▶ [YOUR GOAL]
If a line of the records contains the string "sites", copy it out.

Saved data entries
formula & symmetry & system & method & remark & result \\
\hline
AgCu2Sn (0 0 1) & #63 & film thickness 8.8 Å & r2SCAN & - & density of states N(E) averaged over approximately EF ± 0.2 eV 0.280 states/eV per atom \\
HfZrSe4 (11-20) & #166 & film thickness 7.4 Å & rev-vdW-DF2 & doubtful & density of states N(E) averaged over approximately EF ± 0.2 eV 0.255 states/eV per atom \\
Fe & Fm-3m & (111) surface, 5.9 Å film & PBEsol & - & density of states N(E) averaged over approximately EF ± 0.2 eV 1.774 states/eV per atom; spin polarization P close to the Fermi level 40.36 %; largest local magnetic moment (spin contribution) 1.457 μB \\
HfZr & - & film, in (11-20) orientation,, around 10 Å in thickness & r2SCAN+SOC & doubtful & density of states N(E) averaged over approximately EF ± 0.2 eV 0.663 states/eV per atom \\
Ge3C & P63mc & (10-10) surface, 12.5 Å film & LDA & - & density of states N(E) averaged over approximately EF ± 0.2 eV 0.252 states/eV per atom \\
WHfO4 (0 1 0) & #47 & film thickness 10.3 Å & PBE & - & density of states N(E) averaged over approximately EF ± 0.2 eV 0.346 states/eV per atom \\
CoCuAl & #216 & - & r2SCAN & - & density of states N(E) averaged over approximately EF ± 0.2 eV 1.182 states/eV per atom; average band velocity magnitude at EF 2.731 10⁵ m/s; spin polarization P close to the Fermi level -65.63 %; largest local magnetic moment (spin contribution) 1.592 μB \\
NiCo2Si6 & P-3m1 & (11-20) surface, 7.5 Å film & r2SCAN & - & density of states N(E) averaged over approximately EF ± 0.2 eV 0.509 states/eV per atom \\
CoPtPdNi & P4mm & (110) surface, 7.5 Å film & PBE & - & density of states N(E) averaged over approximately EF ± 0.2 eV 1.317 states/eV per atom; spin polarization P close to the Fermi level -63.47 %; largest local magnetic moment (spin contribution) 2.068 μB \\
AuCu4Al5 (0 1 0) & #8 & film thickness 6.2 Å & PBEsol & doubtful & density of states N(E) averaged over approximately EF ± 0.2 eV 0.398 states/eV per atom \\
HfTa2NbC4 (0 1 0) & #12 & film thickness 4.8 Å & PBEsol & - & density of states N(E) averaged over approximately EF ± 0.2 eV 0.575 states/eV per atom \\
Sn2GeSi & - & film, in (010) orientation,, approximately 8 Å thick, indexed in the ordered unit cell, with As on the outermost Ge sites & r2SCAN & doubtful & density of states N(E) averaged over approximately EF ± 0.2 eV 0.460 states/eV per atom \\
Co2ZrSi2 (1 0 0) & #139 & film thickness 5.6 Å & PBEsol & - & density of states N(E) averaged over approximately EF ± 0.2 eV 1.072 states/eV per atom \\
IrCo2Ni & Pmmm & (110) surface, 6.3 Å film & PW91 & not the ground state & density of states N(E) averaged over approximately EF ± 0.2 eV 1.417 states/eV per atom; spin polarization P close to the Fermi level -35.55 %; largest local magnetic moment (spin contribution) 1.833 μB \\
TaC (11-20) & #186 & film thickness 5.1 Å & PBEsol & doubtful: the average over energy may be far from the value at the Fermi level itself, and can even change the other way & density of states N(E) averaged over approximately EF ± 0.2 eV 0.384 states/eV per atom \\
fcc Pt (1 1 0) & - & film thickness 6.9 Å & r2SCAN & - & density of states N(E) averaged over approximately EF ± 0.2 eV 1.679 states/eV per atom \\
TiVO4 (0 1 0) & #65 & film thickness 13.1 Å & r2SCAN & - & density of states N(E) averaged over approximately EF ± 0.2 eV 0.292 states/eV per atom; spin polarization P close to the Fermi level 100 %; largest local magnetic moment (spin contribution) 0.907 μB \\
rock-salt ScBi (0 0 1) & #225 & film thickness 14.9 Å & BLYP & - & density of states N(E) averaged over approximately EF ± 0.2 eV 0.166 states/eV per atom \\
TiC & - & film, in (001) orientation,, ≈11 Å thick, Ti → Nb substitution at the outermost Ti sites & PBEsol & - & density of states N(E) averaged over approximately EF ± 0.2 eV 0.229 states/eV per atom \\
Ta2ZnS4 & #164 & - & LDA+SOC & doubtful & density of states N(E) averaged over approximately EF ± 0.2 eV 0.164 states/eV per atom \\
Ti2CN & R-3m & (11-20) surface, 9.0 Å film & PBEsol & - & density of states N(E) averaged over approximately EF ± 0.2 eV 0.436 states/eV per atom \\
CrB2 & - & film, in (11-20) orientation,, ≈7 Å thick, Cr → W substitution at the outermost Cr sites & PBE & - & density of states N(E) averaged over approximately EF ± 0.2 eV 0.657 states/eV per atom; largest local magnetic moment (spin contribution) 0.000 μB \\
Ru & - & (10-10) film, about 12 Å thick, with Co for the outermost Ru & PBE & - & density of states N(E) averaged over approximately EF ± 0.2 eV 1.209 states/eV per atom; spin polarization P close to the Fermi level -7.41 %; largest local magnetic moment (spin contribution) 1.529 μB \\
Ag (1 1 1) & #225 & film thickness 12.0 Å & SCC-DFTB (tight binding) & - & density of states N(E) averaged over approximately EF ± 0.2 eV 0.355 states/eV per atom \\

▶ [EXERCISE ANSWER]
Sn2GeSi & - & film, in (010) orientation,, approximately 8 Å thick, indexed in the ordered unit cell, with As on the outermost Ge sites & r2SCAN & doubtful & density of states N(E) averaged over approximately EF ± 0.2 eV 0.460 states/eV per atom \\
TiC & - & film, in (001) orientation,, ≈11 Å thick, Ti → Nb substitution at the outermost Ti sites & PBEsol & - & density of states N(E) averaged over approximately EF ± 0.2 eV 0.229 states/eV per atom \\
CrB2 & - & film, in (11-20) orientation,, ≈7 Å thick, Cr → W substitution at the outermost Cr sites & PBE & - & density of states N(E) averaged over approximately EF ± 0.2 eV 0.657 states/eV per atom; largest local magnetic moment (spin contribution) 0.000 μB \\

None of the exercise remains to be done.